**Exercise aim**
Reproduce, from the lines below, exactly the stretch that begins at the line containing "separation 2.9 J/m²" and ends at the line containing "separation 1.4 J/m²", both included.

┌─ Data supplied

Surrogate-model predictions

* P-3m1 Ta2C(01-11) on Pm-3m NdCd(111): ML-predicted r2SCAN+rVV10 work of separation 2.6 J/m²
* Hf5Te4(110) [I4/m]/ZrO2(110) [Fm-3m] interface: ML-predicted r2SCAN+rVV10 (remark: this method failed a lab check: work of separation) work of separation 1.2 J/m²
* V2AlC(10-10) [P63/mmc]/KSnAs(10-10) [P63mc] interface: ML-predicted r2SCAN+rVV10 (remark: this method failed a lab check: work of separation) work of separation 1.3 J/m²
* ZrNi3(10-11) [P63/mmc]/Na2HgO2(110) [I4/mmm] interface: ML-predicted r2SCAN+rVV10 (remark: this method failed a lab check: work of separation) work of separation 2.9 J/m²
* Im-3m Fe(100) on F-43m TiNiSn(100): ML-predicted r2SCAN+rVV10 (remark: this method failed a lab check: work of separation) work of separation 3.2 J/m²
* YGa2(10-11) [P6/mmm]/LaSeF(10-12) [P63/mmc] interface: ML-predicted r2SCAN+rVV10 (remark: this method failed a lab check: work of separation) work of separation 1.4 J/m²
* NdZn(110) [Pm-3m]/Sr2B2O5(101) [P21/c] interface: ML-predicted r2SCAN+rVV10 (remark: this method failed a lab check: work of separation) work of separation 1.1 J/m²
* InSb(111)A [F-43m]/CaI2(0001) [P-3m1] interface: ML-predicted r2SCAN+rVV10 work of separation 0.2 J/m²
* P2/c GdTaO4(001) on Pbca HfO2(010): ML-predicted r2SCAN+rVV10 work of separation 3.1 J/m²
* Zr2Ni(101) [I4/mcm]/CoSi2(110) [Fm-3m] interface: ML-predicted r2SCAN+rVV10 work of separation 4 J/m²
* Fe(110) on TiN(110) (rock salt structure): ML-predicted r2SCAN+rVV10 (remark: this method has passed no lab check, and failed one on pairs that react) work of separation 3.6 J/m²
* Ga2Te5(101) [I4/m]/SrZnO2(101) [Pnma] interface: ML-predicted r2SCAN+rVV10 work of separation 0.6 J/m²
* Ba2PbO4(001) [I4/mmm]/MnPS3(001) [C2/m] interface: ML-predicted r2SCAN+rVV10 work of separation 0.4 J/m²
* NaScO2(0001) [R-3m]/PtAs2(110) [Pa-3] interface: ML-predicted r2SCAN+rVV10 work of separation 0.6 J/m²
* Ag(100) [Fm-3m]/GdSb(100) [Fm-3m] interface: ML-predicted r2SCAN+rVV10 work of separation 1.5 J/m²
* V3Sn(100) [Pm-3n]/PdCoO2(01-15) [R-3m] interface: ML-predicted r2SCAN+rVV10 work of separation 4.1 J/m²
* Fd-3m LiGa(111) on Cmcm HfGe2(001): ML-predicted r2SCAN+rVV10 work of separation 1.2 J/m²
* Zn(0001)/rutile-structured TiO2(101): ML-predicted r2SCAN+rVV10 (remark: this method failed a lab check: a work of adhesion's change between two substrates) work of separation 0.7 J/m²
* AlB2(10-11) [P6/mmm]/Ti2N(110) [P42/mnm] interface: ML-predicted r2SCAN+rVV10 work of separation 3.7 J/m²
* P63/mmc Pt2Si3(0001) on Cmcm Zr3AlN(001): ML-predicted r2SCAN+rVV10 work of separation 3.3 J/m²
* Nb2AlC(10-10) [P63/mmc]/ZrSiO4(110) [I41/amd] interface: ML-predicted r2SCAN+rVV10 (remark: this method failed a lab check: work of separation) work of separation 1.1 J/m²
* LaH2(110) [Fm-3m]/Ba3V2O8(0001) [R-3m] interface: ML-predicted r2SCAN+rVV10 (remark: this method failed a lab check: work of separation) work of separation 0.6 J/m²
* TiAl(001) [P4/mmm]/CdF2(111) [Fm-3m] interface: ML-predicted r2SCAN+rVV10 (remark: this method failed a lab check: work of separation) work of separation 2.3 J/m²
* Pbcn Mo2C(010) on Pnma SnSe(100): ML-predicted r2SCAN+rVV10 (remark: this method failed a lab check: work of separation) work of separation 2 J/m²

└─

**Response to the task**
* ZrNi3(10-11) [P63/mmc]/Na2HgO2(110) [I4/mmm] interface: ML-predicted r2SCAN+rVV10 (remark: this method failed a lab check: work of separation) work of separation 2.9 J/m²
* Im-3m Fe(100) on F-43m TiNiSn(100): ML-predicted r2SCAN+rVV10 (remark: this method failed a lab check: work of separation) work of separation 3.2 J/m²
* YGa2(10-11) [P6/mmm]/LaSeF(10-12) [P63/mmc] interface: ML-predicted r2SCAN+rVV10 (remark: this method failed a lab check: work of separation) work of separation 1.4 J/m²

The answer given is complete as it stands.